**PROBLEM DETAILS:**
Two lines mark the range in the entries below: the one holding "SiClF3_ads → SiClF2_ads" and the one holding "amorphous indium gallium oxide with an". Set down those two and all lines between them, exactly.

Stored items
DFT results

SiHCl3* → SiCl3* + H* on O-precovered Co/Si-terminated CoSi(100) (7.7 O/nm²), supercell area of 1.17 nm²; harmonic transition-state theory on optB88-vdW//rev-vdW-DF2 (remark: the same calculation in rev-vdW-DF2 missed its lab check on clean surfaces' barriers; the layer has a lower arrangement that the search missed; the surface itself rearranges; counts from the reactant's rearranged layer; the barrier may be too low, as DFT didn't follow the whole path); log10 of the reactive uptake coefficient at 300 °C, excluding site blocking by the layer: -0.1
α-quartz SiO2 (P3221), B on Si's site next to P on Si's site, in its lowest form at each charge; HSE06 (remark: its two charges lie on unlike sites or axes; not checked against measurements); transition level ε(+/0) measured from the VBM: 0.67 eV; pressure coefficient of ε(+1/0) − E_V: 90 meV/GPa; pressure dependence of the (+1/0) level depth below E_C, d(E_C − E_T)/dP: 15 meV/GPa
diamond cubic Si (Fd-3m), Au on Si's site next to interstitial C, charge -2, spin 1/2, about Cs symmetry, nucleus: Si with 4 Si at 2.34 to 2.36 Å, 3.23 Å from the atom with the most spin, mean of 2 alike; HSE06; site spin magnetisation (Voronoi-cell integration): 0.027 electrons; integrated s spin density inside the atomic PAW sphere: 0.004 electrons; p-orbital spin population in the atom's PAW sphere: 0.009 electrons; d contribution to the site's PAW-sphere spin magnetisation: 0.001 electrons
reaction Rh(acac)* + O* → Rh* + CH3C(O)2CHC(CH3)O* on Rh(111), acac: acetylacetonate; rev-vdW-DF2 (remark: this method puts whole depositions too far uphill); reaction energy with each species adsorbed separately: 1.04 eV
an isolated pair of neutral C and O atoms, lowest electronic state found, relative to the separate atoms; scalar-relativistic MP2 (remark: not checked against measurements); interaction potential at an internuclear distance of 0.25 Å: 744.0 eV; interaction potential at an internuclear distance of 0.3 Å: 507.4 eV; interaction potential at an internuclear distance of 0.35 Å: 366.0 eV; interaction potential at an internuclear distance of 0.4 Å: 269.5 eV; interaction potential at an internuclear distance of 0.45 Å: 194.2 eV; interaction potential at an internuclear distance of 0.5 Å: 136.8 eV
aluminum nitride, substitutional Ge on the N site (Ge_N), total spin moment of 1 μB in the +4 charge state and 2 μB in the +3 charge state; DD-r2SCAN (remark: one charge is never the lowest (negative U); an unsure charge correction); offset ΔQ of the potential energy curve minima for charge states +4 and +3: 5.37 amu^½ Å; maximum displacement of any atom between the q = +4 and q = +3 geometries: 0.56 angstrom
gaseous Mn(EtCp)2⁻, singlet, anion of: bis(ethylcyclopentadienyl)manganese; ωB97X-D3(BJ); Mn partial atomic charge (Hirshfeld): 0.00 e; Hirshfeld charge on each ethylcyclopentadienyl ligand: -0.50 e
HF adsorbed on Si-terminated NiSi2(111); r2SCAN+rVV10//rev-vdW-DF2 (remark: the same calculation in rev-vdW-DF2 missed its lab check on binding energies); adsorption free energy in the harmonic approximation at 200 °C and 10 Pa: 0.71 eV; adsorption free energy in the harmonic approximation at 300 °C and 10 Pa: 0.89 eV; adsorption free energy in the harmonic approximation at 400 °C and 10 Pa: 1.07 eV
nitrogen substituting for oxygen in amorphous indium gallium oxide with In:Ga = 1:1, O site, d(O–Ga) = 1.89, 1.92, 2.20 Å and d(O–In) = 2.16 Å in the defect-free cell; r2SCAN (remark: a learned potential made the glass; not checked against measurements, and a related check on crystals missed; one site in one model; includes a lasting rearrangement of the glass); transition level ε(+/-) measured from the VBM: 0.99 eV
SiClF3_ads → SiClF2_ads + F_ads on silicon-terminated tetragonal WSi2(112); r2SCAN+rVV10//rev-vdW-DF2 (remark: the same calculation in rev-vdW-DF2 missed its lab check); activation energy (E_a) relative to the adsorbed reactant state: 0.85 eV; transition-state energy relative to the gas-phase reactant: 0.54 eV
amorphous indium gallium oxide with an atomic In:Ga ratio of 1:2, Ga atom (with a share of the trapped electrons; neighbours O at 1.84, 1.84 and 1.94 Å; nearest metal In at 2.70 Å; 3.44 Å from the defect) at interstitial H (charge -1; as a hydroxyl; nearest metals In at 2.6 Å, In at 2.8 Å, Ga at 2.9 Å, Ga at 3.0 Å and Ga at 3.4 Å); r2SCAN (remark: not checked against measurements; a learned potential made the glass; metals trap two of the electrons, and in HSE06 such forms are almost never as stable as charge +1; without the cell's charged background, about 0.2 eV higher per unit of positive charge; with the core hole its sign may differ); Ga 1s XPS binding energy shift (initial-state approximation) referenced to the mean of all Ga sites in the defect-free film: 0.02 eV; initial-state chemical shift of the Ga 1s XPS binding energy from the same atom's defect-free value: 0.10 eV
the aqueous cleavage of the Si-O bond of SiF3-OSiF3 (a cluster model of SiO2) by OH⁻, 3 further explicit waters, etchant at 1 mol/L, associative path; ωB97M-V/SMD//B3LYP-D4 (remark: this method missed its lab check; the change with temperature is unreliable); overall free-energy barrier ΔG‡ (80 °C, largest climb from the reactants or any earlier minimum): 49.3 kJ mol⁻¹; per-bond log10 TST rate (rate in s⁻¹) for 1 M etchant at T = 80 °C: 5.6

**THE ANSWER:**
SiClF3_ads → SiClF2_ads + F_ads on silicon-terminated tetragonal WSi2(112); r2SCAN+rVV10//rev-vdW-DF2 (remark: the same calculation in rev-vdW-DF2 missed its lab check); activation energy (E_a) relative to the adsorbed reactant state: 0.85 eV; transition-state energy relative to the gas-phase reactant: 0.54 eV
amorphous indium gallium oxide with an atomic In:Ga ratio of 1:2, Ga atom (with a share of the trapped electrons; neighbours O at 1.84, 1.84 and 1.94 Å; nearest metal In at 2.70 Å; 3.44 Å from the defect) at interstitial H (charge -1; as a hydroxyl; nearest metals In at 2.6 Å, In at 2.8 Å, Ga at 2.9 Å, Ga at 3.0 Å and Ga at 3.4 Å); r2SCAN (remark: not checked against measurements; a learned potential made the glass; metals trap two of the electrons, and in HSE06 such forms are almost never as stable as charge +1; without the cell's charged background, about 0.2 eV higher per unit of positive charge; with the core hole its sign may differ); Ga 1s XPS binding energy shift (initial-state approximation) referenced to the mean of all Ga sites in the defect-free film: 0.02 eV; initial-state chemical shift of the Ga 1s XPS binding energy from the same atom's defect-free value: 0.10 eV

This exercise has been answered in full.